- Your assignment
The line containing "Er2Yb2Lu2Ge6O21 | 3.58 13.0 422 -2.91" marks the start; repeat it and every following line exactly through the end of the entries.

Start of Block

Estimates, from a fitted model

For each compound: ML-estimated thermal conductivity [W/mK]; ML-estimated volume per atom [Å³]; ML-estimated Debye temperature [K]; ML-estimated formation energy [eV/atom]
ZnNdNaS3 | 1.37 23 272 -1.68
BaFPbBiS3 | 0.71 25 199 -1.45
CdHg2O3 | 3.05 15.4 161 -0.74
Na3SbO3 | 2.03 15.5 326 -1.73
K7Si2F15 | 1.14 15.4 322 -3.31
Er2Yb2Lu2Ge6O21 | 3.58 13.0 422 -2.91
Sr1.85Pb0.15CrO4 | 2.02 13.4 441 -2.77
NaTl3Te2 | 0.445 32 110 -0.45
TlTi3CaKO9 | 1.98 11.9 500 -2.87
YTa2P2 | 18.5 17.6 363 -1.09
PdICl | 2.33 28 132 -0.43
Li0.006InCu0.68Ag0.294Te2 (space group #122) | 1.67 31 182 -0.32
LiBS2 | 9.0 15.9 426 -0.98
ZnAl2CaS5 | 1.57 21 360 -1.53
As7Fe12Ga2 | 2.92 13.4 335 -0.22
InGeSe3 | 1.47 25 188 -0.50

End of Block

- Solution for this problem
Er2Yb2Lu2Ge6O21 | 3.58 13.0 422 -2.91
Sr1.85Pb0.15CrO4 | 2.02 13.4 441 -2.77
NaTl3Te2 | 0.445 32 110 -0.45
TlTi3CaKO9 | 1.98 11.9 500 -2.87
YTa2P2 | 18.5 17.6 363 -1.09
PdICl | 2.33 28 132 -0.43
Li0.006InCu0.68Ag0.294Te2 (space group #122) | 1.67 31 182 -0.32
LiBS2 | 9.0 15.9 426 -0.98
ZnAl2CaS5 | 1.57 21 360 -1.53
As7Fe12Ga2 | 2.92 13.4 335 -0.22
InGeSe3 | 1.47 25 188 -0.50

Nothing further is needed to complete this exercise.